TASK TO CARRY OUT
Among the records that follow, find the line with "DFT results" and the line with "Formula; Symmetry; System;". Set down those lines and all lines between them exactly, without adding anything.

PROVIDED DATA
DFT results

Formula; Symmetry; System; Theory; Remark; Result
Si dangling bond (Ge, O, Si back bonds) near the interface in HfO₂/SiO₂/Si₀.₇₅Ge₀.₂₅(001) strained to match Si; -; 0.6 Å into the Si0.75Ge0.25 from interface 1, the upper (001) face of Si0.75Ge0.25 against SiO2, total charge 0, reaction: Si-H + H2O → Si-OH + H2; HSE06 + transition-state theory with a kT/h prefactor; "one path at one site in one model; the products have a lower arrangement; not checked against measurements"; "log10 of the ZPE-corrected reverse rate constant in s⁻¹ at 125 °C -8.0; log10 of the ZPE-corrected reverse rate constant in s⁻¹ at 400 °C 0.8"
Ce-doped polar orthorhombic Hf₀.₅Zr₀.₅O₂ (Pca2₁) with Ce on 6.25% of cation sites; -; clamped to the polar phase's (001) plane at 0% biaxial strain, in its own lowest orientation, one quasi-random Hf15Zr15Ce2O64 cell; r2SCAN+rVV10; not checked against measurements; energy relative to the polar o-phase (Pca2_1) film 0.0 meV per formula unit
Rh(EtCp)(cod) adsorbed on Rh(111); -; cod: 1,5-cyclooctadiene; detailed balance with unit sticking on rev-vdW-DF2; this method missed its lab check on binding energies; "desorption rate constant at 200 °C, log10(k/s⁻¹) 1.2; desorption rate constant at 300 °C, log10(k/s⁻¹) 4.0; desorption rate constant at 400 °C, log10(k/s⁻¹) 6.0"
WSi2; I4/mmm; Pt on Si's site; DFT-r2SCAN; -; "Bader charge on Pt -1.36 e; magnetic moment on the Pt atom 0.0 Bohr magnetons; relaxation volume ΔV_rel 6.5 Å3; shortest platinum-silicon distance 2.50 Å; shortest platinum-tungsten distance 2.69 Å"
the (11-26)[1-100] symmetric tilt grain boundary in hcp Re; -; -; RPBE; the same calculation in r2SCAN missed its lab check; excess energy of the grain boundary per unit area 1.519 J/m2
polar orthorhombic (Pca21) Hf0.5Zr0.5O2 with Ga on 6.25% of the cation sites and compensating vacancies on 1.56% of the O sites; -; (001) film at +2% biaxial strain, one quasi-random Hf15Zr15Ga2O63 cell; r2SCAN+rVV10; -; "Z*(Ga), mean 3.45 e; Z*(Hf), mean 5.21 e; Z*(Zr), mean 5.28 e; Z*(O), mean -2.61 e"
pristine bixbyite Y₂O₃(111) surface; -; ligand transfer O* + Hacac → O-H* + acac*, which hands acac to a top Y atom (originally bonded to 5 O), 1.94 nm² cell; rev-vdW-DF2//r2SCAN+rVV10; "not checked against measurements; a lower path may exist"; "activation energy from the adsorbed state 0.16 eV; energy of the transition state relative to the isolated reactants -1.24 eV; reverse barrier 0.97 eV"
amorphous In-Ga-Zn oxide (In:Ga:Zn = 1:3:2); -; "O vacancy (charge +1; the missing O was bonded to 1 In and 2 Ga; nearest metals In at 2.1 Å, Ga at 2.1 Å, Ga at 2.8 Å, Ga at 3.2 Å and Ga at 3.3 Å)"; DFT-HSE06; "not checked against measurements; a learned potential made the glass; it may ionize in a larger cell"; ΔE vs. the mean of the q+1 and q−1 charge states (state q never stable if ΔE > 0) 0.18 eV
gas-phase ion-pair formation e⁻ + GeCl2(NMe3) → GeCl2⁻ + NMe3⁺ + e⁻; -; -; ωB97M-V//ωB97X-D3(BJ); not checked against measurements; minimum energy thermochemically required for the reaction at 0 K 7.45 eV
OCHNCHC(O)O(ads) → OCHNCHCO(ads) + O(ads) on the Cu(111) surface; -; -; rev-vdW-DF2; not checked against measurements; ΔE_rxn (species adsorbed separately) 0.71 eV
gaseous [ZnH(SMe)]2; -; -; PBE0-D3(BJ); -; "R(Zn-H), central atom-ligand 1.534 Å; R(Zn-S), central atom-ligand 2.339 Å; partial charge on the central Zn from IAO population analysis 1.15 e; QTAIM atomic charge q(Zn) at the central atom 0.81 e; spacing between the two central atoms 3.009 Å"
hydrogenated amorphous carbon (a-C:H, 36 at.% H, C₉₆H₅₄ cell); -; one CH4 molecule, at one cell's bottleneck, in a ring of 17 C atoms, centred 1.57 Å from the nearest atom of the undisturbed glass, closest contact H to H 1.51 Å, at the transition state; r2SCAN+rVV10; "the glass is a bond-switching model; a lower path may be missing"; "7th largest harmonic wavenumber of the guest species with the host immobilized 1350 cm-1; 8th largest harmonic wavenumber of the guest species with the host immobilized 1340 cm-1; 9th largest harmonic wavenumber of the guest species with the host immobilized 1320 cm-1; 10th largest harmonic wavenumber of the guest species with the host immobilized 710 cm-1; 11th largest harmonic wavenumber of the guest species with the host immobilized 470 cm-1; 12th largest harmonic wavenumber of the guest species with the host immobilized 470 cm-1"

==

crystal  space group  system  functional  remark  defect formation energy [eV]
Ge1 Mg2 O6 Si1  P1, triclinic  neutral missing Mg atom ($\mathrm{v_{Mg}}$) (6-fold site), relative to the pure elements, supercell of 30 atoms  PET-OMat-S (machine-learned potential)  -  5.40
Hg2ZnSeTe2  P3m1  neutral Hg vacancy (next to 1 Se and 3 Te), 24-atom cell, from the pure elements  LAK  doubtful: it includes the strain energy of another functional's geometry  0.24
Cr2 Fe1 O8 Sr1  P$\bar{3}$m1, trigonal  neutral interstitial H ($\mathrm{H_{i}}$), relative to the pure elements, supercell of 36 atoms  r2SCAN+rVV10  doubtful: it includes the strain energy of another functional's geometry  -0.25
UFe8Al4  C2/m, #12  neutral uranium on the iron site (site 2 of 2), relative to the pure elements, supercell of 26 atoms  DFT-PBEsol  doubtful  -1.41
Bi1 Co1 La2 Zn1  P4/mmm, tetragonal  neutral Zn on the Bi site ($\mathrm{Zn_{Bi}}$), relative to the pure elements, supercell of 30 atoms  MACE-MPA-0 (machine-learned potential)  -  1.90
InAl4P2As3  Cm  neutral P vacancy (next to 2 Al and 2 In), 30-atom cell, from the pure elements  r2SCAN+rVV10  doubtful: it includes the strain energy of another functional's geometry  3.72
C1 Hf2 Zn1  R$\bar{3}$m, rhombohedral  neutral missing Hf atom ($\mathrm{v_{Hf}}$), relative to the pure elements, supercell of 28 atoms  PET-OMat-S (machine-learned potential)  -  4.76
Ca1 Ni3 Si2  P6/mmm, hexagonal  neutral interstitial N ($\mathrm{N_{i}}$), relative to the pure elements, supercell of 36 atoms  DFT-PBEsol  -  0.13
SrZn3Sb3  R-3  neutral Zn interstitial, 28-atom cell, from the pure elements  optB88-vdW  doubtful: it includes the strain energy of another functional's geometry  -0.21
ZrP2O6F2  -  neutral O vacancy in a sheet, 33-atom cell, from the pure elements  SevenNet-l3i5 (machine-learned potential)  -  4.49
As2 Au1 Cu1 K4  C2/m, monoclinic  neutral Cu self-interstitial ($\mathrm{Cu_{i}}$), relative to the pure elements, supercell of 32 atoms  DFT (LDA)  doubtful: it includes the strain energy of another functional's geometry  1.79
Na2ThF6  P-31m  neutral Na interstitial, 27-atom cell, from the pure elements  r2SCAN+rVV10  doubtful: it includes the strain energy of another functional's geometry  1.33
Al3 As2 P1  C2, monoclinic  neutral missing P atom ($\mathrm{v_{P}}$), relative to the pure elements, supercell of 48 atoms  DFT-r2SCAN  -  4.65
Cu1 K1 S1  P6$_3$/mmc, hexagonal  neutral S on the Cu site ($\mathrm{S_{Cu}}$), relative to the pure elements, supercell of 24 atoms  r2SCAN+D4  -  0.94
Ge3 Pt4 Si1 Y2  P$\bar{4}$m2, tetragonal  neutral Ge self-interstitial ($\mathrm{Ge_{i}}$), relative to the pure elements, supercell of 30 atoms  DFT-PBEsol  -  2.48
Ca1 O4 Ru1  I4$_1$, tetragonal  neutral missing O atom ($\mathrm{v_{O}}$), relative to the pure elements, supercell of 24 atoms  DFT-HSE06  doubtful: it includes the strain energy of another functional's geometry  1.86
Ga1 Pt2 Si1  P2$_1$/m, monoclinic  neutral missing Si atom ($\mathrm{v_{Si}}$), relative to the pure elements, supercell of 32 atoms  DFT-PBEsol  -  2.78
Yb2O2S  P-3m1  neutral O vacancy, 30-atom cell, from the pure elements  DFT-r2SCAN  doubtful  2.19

SOLUTION FOR THIS EXERCISE
DFT results

Formula; Symmetry; System; Theory; Remark; Result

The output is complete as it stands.